EXERCISE REQUIREMENTS:
Would you return, word for word, the lines of the data below from the line with "AlGaO<sub>6</sub>Zn<sub>3</sub> (Pnc2, orthorhombic)" through the line with "Cd<sub>3</sub>F<sub>8</sub>K<sub>2</sub> (C2/m, monoclinic)", and no others?

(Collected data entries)
[Start of section]

# Neural-network predictions for materials that may not exist (not calculations)

Li4CaN2 [I4_1/amd], neutral N-site vacancy, nitrogen-rich environment by ML-r²SCAN → ΔEf 3.08 eV
Ga2InBiO6 [R3] by an ML model of an optimally tuned hybrid with spin-orbit coupling → estimated electronic band gap 3.99 eV
glassy Ga10Si13Sb5Se72 by ML-HSE06 (remark: a learned potential made the glass) → estimated band gap excluding tail states 2.12 eV
Si8H8NiN6O4 [P21/c] by ML-r2SCAN+rVV10 → formation energy from the elements -1.31 eV per atom
HgZn2S3 [Cc], antisite S on the Hg sublattice by ML-r2SCAN with HSE06 band edges (remark: further charges may be stable) → (0/1-) defect level above the top of the valence band 1.62 eV
Rh2MnMg [Fm-3m], neutral Mn-site vacancy, manganese-rich environment by ML-r²SCAN → ΔEf 2.92 eV
Ra2CrO4 (011) surface [P2_1/c], from the bulk band edges by ML-r2SCAN+U → IP 2.80 eV
BaZn2O(InO4)2 [C2] by ML-r2SCAN+U → modulus of elasticity in shear 23.8 GPa
Tl3Ca/ZrO2 stack by ML-r²SCAN (remark: a learned potential made the glass) → unrelaxed W_sep 1.56 J/m^2
orthorhombic Ag3Sn(100)/orthorhombic CuSbS2(001) interface by ML-r2SCAN+rVV10 (remark: this method failed a lab check) → separation work 0.70 J/m^2
SrCo4Zn6 [P-6m2] by ML-r²SCAN → plasma frequency ωp 3.72 eV
La2Th2Zr8O23 (10-2) surface [P2_1/m] by ML-RPBE → ΔE_H (RPBE) 0.99 eV
Cr(110) on Li2O(111) (antifluorite structure) by ML-r2SCAN+rVV10 with HSE06 band edges → n-type Schottky barrier height 4.99 eV
ZnCN2 (01-12) surface [R-3m], from the bulk band edges by ML-HSE06 → IP 6.22 eV
Sc3CoC4/6H-SiC(000-1) Schottky contact by ML-r2SCAN with HSE06 band edges (remark: this method failed a lab check) → n-type Schottky barrier height 0.81 eV
SnB5O7F3 [Cmc2_1], at a temperature of 300 K by ML-r²SCAN → κL (isotopically pure) 1.58 W/m-K
non-crystalline Si–Ti–O–N (29.9 at.% Si, 4.5 at.% Ti, 59.8 at.% O and 5.9 at.% N) by ML-r²SCAN (remark: a learned potential made the glass) → estimated band gap including tail states 2.62 eV
glassy Si16Te32Se8S44 by ML-r2SCAN+rVV10 (remark: a learned potential made the glass) → formation energy per atom (E_form) -0.28 eV per atom
amorphous In41Zn27Ga22Sn10 oxide by ML-r2SCAN+rVV10 (remark: a learned potential made the glass) → density 6.25 g/cm3
TaP2CCl12 [I4/m] by ML-r2SCAN+rVV10 → effective mass (holes) 11.3 mₑ
interface of KNbO3 with PbSnO3 on a (001) PbZr0.25Hf0.75O3 substrate by an ML model of a dielectric-dependent hybrid with spin–orbit coupling (remark: this method failed a lab check) → valence-band edge of KNbO3 above that of PbSnO3 -0.11 eV
La2Pt4InSi3 [Amm2] by ML-r²SCAN → estimated electronic band gap 0.00 eV
ML WSSe (S side down) contacted by VTe2 by ML-r2SCAN+rVV10 → unrelaxed work of adhesion 0.29 J/m^2
interface of In0.375Ga0.625As0.5625P0.4375 with In0.1875Al0.8125As0.4375P0.5625 on a (001) InP substrate by ML-HSE06 with spin–orbit coupling (remark: this method failed a lab check) → valence-band edge of In0.375Ga0.625As0.5625P0.4375 above that of In0.1875Al0.8125As0.4375P0.5625 0.40 eV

Values estimated by a neural network for known or invented materials (not simulated directly):

Ba<sub>4</sub>BiO<sub>6</sub> [R-3c, rhombohedral] by ML-r²SCAN → colour CIELAB (L*) 44.6
Sr<sub>2</sub>MgIr<sub>2</sub> [C2/c, monoclinic] by ML-r²SCAN → colour CIELAB (L*) 73.2
CoGaAl<sub>2</sub> [R3m, rhombohedral] by ML-r²SCAN → colour CIELAB (L*) 76.0
HfTi<sub>4</sub>O [C2/c, monoclinic] by ML-r²SCAN → colour CIELAB (L*) 79.8
YPd8Au2 [C2/m] by ML-r²SCAN → colour CIELAB (L*) 80.9
Mg2PtAg2 [C2/m] by ML-r²SCAN → colour CIELAB (L*) 85.6
EuFe<sub>12</sub>Sn<sub>6</sub> [R-3m, rhombohedral] by ML-r²SCAN → colour CIELAB (L*) 77.6
Mn<sub>2</sub>Te [P-3m1, trigonal] by ML-r²SCAN+rVV10 → colour CIELAB (L*) 69.3
NdNa<sub>2</sub>Sn<sub>2</sub> [I4/mmm, tetragonal] by ML-r²SCAN → colour CIELAB (L*) 74.5
Sn<sub>3</sub>Sb<sub>2</sub> [Immm, orthorhombic] by ML-r²SCAN+rVV10 → colour CIELAB (L*) 92.3
La<sub>2</sub>Pt<sub>6</sub>SnB [I4mm, tetragonal] by ML-r²SCAN → colour CIELAB (L*) 78.8
Ti<sub>4</sub>ZrBiO<sub>2</sub> [P-6m2, hexagonal] by ML-r²SCAN → colour CIELAB (L*) 79.7
Zr<sub>13</sub>Co<sub>10</sub>Si<sub>7</sub> [Pbcn, orthorhombic] by ML-r²SCAN → colour CIELAB (L*) 78.2
Hf<sub>2</sub>Pt<sub>2</sub>Ga<sub>3</sub> [C2/m, monoclinic] by ML-r²SCAN → colour CIELAB (L*) 77.0
Cu<sub>5</sub>AuZn<sub>7</sub> [Imm2, orthorhombic] by ML-r²SCAN → colour CIELAB (L*) 88.9
Sr5Sn4 [C2/m] by ML-r²SCAN → colour CIELAB (L*) 74.1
A fitted model's guesses for real and hypothetical materials.

non-crystalline Zr₀.₄₂As₀.₂₆Sb₀.₃₂ by ML-r2SCAN+rVV10 (remark: a learned potential made the glass) → density 6.40 g/cm3
Al₀.₃₇₅Ga₀.₆₂₅As–In₀.₅₆₂₅Al₀.₄₃₇₅P heterointerface, coherently strained to (110)-oriented Ge by ML-HSE06+SOC (remark: this method failed a lab check) → conduction band offset of In₀.₅₆₂₅Al₀.₄₃₇₅P with respect to Al₀.₃₇₅Ga₀.₆₂₅As -0.18 eV
non-crystalline Zr₀.₅₇Ti₀.₃Bi₀.₁₃O₁.₉₄ by ML-r2SCAN with HSE06's shift (remark: a learned potential made the glass; this method failed a lab check) → estimated Tauc-plot optical bandgap 4.09 eV
Ba on AlAs(001) by ML-r2SCAN meta-GGA → interfacial energy σ -1.65 J m-2
ClH₄BaPO₄ (Pna2₁) by ML-r2SCAN meta-GGA → εs 7.3
Ni (001) coating on LaOBr (001) by ML-r2SCAN+rVV10 with HSE06 band edges → barrier height ΦBn 1.42 eV
ordered Zn₀.₂₅Cd₀.₇₅Se (P4̄3m) by ML-r2SCAN+rVV10 → κL (avg., isotopically pure, 300 K, r2SCAN-BTE) 5.2 W m⁻¹ K⁻¹
ruthenium diselenide (RuSe₂) (C2/m) by ML-HSE06 hybrid DFT → estimated Eg 0.63 eV
monolayer GeSe on Sb(0001) by ML-r2SCAN+rVV10 with HSE06 band edges (remark: this method failed a lab check) → barrier height ΦBn 1.05 eV
V3Bi4Se2S9 (P-3m1) by ML-r2SCAN+D4 → bulk elastic modulus 34.4 GPa
Y₂CaPt₃ (P4/mmm) by ML-r2SCAN meta-GGA → shear modulus of elasticity 35.1 GPa
cubic TiC (100) contact to orthorhombic SrCaSi (001) by ML-r2SCAN+rVV10 with HSE06 band edges (remark: this method failed a lab check) → barrier height ΦBn 0.62 eV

# A fitted model's guesses for possibly hypothetical materials (not first-principles results)

Cs<sub>2</sub>S<sub>2</sub>TeTi (Cmcm, orthorhombic) | ML-DFT (r2SCAN) | E<sub>g</sub> (r2SCAN, no SOC): 1.19 eV
AgGaTe2 (P-4m2) | ML-DFT (r2SCAN) | E<sub>g</sub> (r2SCAN, no SOC): 0.12 eV
Si<sub>5</sub>H<sub>11</sub>C<sub>8</sub>N<sub>3</sub>O<sub>4</sub> (I-4, tetragonal) | ML-DFT (r2SCAN) | E<sub>g</sub> (r2SCAN, no SOC): 4.44 eV
P22H18Cu4Br4N4S2 (P-1) | ML-DFT (r2SCAN) | E<sub>g</sub> (r2SCAN, no SOC): 2.12 eV
K<sub>2</sub>O<sub>8</sub>RaSe<sub>2</sub> (R-3m, rhombohedral) | ML-DFT (r2SCAN) | E<sub>g</sub> (r2SCAN, no SOC): 4.84 eV
C<sub>6</sub>I<sub>4</sub>O<sub>4</sub> (P-1, triclinic) | ML-DFT (r2SCAN) | E<sub>g</sub> (r2SCAN, no SOC): 2.18 eV
AlGaO<sub>6</sub>Zn<sub>3</sub> (Pnc2, orthorhombic) | ML-DFT (r2SCAN) | E<sub>g</sub> (r2SCAN, no SOC): 2.26 eV
Rb2NaAs (P63/mmc) | ML-DFT (r2SCAN) | E<sub>g</sub> (r2SCAN, no SOC): 0.48 eV
B<sub>16</sub>ClH<sub>12</sub>N (P2<sub>1</sub>, monoclinic) | ML-DFT (r2SCAN) | E<sub>g</sub> (r2SCAN, no SOC): 3.62 eV
O<sub>21</sub>Sr<sub>5</sub>Y<sub>8</sub>Zn<sub>4</sub> (I4/m, tetragonal) | ML-DFT (r2SCAN) | E<sub>g</sub> (r2SCAN, no SOC): 3.78 eV
Ga<sub>3</sub>GdO<sub>6</sub> (R-3, rhombohedral) | ML-DFT (r2SCAN) | E<sub>g</sub> (r2SCAN, no SOC): 3.63 eV
C<sub>18</sub>H<sub>17</sub>ClN<sub>2</sub>O<sub>2</sub> (P2<sub>1</sub>, monoclinic) | ML-DFT (r2SCAN) | E<sub>g</sub> (r2SCAN, no SOC): 3.17 eV
H<sub>5</sub>MgNa<sub>3</sub> (I4/mcm, tetragonal) | ML-DFT (r2SCAN) | E<sub>g</sub> (r2SCAN, no SOC): 4.05 eV
Cd<sub>3</sub>F<sub>8</sub>K<sub>2</sub> (C2/m, monoclinic) | ML-DFT (r2SCAN) | E<sub>g</sub> (r2SCAN, no SOC): 4.41 eV
ZnH<sub>26</sub>C<sub>15</sub>N<sub>26</sub>O<sub>10</sub> (R3m, rhombohedral) | ML-DFT (r2SCAN) | E<sub>g</sub> (r2SCAN, no SOC): 4.28 eV
Cs2RbK6P3 (P-3m1) | ML-DFT (r2SCAN) | E<sub>g</sub> (r2SCAN, no SOC): 0.87 eV
RaGeF6 (R-3m) | ML-DFT (r2SCAN) | E<sub>g</sub> (r2SCAN, no SOC): 6.95 eV
LaWO4Br (C2/m) | ML-DFT (r2SCAN) | E<sub>g</sub> (r2SCAN, no SOC): 2.94 eV
As<sub>12</sub>BaO<sub>34</sub>Sr<sub>3</sub> (R3m, rhombohedral) | ML-DFT (r2SCAN) | E<sub>g</sub> (r2SCAN, no SOC): 2.85 eV
BrF<sub>3</sub>Sn<sub>2</sub> (Pca2<sub>1</sub>, orthorhombic) | ML-DFT (r2SCAN) | E<sub>g</sub> (r2SCAN, no SOC): 3.41 eV
AcO<sub>8</sub>S<sub>2</sub>Tl (C2/m, monoclinic) | ML-DFT (r2SCAN) | E<sub>g</sub> (r2SCAN, no SOC): 5.53 eV
At<sub>6</sub>Be<sub>2</sub>Mg<sub>4</sub>Se<sub>3</sub> (R-3m, rhombohedral) | ML-DFT (r2SCAN) | E<sub>g</sub> (r2SCAN, no SOC): 2.35 eV
BaCa<sub>2</sub>Te<sub>3</sub> (P-3m1, trigonal) | ML-DFT (r2SCAN) | E<sub>g</sub> (r2SCAN, no SOC): 1.73 eV
Na3Y3ZrO8 (R-3m) | ML-DFT (r2SCAN) | E<sub>g</sub> (r2SCAN, no SOC): 4.64 eV
Cl<sub>2</sub>Sn (Pm, monoclinic) | ML-DFT (r2SCAN) | E<sub>g</sub> (r2SCAN, no SOC): 3.13 eV
CdC<sub>5</sub>ONH<sub>5</sub>Cl<sub>2</sub> (C2/c, monoclinic) | ML-DFT (r2SCAN) | E<sub>g</sub> (r2SCAN, no SOC): 3.58 eV
Ta2Hg7CS7O7 (P3221) | ML-DFT (r2SCAN) | E<sub>g</sub> (r2SCAN, no SOC): 1.77 eV
Al<sub>3</sub>O<sub>20</sub>P<sub>6</sub>Rb (C222<sub>1</sub>, orthorhombic) | ML-DFT (r2SCAN) | E<sub>g</sub> (r2SCAN, no SOC): 6.30 eV
C<sub>19</sub>H<sub>14</sub>F<sub>3</sub>N<sub>3</sub> (P-1, triclinic) | ML-DFT (r2SCAN) | E<sub>g</sub> (r2SCAN, no SOC): 2.64 eV
CaCuScSeS2 (Cmcm) | ML-DFT (r2SCAN) | E<sub>g</sub> (r2SCAN, no SOC): 0.99 eV
AlCa<sub>4</sub>O<sub>8</sub>Ta (Cmmm, orthorhombic) | ML-DFT (r2SCAN) | E<sub>g</sub> (r2SCAN, no SOC): 4.13 eV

[End of section]

EXERCISE RESULT:
AlGaO<sub>6</sub>Zn<sub>3</sub> (Pnc2, orthorhombic) | ML-DFT (r2SCAN) | E<sub>g</sub> (r2SCAN, no SOC): 2.26 eV
Rb2NaAs (P63/mmc) | ML-DFT (r2SCAN) | E<sub>g</sub> (r2SCAN, no SOC): 0.48 eV
B<sub>16</sub>ClH<sub>12</sub>N (P2<sub>1</sub>, monoclinic) | ML-DFT (r2SCAN) | E<sub>g</sub> (r2SCAN, no SOC): 3.62 eV
O<sub>21</sub>Sr<sub>5</sub>Y<sub>8</sub>Zn<sub>4</sub> (I4/m, tetragonal) | ML-DFT (r2SCAN) | E<sub>g</sub> (r2SCAN, no SOC): 3.78 eV
Ga<sub>3</sub>GdO<sub>6</sub> (R-3, rhombohedral) | ML-DFT (r2SCAN) | E<sub>g</sub> (r2SCAN, no SOC): 3.63 eV
C<sub>18</sub>H<sub>17</sub>ClN<sub>2</sub>O<sub>2</sub> (P2<sub>1</sub>, monoclinic) | ML-DFT (r2SCAN) | E<sub>g</sub> (r2SCAN, no SOC): 3.17 eV
H<sub>5</sub>MgNa<sub>3</sub> (I4/mcm, tetragonal) | ML-DFT (r2SCAN) | E<sub>g</sub> (r2SCAN, no SOC): 4.05 eV
Cd<sub>3</sub>F<sub>8</sub>K<sub>2</sub> (C2/m, monoclinic) | ML-DFT (r2SCAN) | E<sub>g</sub> (r2SCAN, no SOC): 4.41 eV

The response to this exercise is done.